**About this exercise**
Only one stretch of the data below is wanted: the lines starting at the one with "Q: What does B2GP-PLYP-D3(BJ)//ωB97X-D3(BJ)" and ending at the one with "Answer: turning-point distance", both included, given again exactly.

--- --- ---

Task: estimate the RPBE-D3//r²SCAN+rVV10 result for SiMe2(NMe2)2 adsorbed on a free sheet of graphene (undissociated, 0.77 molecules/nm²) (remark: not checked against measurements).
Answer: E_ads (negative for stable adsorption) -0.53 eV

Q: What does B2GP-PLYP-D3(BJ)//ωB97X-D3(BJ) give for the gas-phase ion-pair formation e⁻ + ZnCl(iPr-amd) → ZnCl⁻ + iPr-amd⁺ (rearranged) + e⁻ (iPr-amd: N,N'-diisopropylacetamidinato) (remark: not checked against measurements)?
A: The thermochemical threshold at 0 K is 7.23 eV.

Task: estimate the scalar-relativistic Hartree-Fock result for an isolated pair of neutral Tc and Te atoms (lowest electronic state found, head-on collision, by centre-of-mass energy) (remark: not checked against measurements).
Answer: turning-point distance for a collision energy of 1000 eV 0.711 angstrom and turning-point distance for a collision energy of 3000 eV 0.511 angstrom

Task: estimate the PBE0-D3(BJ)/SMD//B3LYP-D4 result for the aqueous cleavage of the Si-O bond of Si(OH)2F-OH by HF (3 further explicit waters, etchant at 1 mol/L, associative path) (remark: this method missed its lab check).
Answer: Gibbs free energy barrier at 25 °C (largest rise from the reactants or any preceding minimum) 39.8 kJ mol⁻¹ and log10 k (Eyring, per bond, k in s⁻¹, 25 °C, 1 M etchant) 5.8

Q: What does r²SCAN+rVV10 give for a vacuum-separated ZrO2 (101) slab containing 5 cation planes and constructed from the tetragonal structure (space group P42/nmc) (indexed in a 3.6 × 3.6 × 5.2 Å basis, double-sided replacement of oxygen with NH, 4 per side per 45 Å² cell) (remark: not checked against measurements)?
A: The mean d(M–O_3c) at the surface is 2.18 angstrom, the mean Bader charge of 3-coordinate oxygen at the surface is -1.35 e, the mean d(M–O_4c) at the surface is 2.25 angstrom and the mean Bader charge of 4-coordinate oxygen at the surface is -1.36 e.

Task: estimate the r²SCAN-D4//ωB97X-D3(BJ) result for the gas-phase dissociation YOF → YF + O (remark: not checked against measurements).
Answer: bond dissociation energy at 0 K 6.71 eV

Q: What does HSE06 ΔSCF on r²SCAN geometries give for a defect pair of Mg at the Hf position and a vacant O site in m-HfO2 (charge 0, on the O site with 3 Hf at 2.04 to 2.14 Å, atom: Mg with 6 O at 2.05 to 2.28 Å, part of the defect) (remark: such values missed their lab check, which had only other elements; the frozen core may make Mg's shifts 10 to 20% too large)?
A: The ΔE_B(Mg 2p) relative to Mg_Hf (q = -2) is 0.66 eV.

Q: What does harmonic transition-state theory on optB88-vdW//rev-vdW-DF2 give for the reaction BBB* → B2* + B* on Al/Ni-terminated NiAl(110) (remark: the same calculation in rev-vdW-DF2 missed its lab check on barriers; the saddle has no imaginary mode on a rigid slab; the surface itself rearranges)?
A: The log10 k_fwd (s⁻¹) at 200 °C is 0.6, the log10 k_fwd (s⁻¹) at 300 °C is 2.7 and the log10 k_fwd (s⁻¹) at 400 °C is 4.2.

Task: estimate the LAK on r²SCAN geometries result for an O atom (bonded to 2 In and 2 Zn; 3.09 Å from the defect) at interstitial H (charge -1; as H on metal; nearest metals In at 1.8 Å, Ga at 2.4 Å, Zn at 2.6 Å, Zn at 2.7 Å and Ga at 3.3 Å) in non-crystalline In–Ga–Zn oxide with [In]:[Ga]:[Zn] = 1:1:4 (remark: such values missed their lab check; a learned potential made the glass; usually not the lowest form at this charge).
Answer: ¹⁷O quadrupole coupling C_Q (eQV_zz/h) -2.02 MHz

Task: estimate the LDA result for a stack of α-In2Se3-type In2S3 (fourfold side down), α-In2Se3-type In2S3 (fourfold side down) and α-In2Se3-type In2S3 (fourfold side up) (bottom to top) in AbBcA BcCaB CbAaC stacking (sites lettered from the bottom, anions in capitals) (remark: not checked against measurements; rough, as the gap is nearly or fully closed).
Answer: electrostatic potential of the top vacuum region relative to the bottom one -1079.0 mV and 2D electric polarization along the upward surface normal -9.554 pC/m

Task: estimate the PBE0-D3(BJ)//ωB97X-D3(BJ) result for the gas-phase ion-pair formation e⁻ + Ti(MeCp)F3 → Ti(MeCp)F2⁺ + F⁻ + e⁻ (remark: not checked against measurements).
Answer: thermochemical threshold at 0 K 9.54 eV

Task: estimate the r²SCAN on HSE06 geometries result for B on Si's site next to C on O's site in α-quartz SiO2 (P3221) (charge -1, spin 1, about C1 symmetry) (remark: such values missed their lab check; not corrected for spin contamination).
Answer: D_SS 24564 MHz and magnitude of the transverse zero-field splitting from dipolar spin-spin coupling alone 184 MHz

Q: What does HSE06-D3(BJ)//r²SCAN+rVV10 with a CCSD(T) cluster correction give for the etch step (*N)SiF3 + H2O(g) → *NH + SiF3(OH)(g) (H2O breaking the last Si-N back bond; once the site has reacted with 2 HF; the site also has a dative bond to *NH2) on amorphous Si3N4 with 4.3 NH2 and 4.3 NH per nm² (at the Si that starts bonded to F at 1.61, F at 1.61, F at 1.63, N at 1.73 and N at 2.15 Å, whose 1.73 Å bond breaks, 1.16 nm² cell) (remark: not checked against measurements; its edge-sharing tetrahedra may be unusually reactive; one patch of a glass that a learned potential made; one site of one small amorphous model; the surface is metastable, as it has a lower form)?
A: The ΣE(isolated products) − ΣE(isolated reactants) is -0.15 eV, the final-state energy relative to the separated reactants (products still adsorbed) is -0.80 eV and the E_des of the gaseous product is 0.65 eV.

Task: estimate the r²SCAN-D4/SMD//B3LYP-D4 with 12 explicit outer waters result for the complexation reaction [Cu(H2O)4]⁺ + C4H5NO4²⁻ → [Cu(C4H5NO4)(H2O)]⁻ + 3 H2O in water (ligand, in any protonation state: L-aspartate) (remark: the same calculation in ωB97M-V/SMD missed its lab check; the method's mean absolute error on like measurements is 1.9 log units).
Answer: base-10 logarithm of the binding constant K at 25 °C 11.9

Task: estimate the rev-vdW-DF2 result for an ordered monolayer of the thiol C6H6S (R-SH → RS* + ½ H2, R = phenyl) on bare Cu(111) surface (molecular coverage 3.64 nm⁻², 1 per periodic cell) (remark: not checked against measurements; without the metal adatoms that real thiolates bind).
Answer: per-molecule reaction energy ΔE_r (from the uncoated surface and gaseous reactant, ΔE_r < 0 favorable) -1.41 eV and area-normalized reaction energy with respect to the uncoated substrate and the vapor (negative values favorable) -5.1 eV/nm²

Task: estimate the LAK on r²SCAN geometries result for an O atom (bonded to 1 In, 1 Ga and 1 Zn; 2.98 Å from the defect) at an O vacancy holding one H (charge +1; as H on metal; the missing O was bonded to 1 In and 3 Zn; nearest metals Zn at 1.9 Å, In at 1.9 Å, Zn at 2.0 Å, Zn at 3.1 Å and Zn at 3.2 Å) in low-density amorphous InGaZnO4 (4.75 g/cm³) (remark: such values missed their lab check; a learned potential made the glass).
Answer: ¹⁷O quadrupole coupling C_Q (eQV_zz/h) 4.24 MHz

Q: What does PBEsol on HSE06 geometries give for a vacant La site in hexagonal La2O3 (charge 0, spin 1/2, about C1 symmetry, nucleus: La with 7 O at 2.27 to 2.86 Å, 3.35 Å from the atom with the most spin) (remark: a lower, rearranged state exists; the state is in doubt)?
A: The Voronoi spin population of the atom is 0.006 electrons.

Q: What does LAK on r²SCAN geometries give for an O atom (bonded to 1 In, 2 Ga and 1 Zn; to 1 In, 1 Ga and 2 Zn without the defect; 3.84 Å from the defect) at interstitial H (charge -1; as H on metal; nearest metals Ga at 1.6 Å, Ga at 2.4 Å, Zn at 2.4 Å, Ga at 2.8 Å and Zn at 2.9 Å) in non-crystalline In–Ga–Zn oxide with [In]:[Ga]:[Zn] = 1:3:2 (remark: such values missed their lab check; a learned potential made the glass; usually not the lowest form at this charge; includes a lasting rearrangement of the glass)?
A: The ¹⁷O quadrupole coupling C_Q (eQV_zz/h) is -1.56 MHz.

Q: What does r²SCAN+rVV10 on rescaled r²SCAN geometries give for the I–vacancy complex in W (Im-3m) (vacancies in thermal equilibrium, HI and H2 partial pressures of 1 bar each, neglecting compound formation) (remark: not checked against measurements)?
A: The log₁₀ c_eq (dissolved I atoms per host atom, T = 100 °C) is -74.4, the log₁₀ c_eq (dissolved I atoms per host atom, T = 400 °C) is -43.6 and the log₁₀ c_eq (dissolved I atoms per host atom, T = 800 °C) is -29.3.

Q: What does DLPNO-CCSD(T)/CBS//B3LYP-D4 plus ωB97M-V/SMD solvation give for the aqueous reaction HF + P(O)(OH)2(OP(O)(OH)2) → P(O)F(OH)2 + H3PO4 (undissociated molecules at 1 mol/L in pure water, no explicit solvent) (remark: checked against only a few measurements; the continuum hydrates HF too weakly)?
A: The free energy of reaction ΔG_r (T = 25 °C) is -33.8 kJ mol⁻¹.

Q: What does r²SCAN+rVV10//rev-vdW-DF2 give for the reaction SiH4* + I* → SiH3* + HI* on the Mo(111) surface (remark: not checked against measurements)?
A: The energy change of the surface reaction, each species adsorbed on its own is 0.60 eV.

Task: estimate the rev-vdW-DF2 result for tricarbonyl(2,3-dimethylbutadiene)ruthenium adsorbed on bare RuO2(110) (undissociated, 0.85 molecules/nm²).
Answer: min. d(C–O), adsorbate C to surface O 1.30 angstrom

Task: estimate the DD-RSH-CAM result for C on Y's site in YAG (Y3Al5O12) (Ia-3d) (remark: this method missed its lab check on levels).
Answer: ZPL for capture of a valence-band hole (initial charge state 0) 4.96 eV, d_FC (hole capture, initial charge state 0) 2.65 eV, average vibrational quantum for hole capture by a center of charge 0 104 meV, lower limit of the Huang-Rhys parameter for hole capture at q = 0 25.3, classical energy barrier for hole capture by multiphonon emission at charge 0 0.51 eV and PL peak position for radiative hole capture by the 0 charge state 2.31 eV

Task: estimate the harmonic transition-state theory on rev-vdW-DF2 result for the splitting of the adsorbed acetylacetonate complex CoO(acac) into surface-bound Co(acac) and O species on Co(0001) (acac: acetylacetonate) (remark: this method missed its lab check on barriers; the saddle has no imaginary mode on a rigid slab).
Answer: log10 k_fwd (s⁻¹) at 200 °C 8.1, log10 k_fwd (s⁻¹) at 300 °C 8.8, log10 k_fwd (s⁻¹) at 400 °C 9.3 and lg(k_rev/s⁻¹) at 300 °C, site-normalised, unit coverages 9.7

--- --- ---

**Answer to this problem**
Q: What does B2GP-PLYP-D3(BJ)//ωB97X-D3(BJ) give for the gas-phase ion-pair formation e⁻ + ZnCl(iPr-amd) → ZnCl⁻ + iPr-amd⁺ (rearranged) + e⁻ (iPr-amd: N,N'-diisopropylacetamidinato) (remark: not checked against measurements)?
A: The thermochemical threshold at 0 K is 7.23 eV.

Task: estimate the scalar-relativistic Hartree-Fock result for an isolated pair of neutral Tc and Te atoms (lowest electronic state found, head-on collision, by centre-of-mass energy) (remark: not checked against measurements).
Answer: turning-point distance for a collision energy of 1000 eV 0.711 angstrom and turning-point distance for a collision energy of 3000 eV 0.511 angstrom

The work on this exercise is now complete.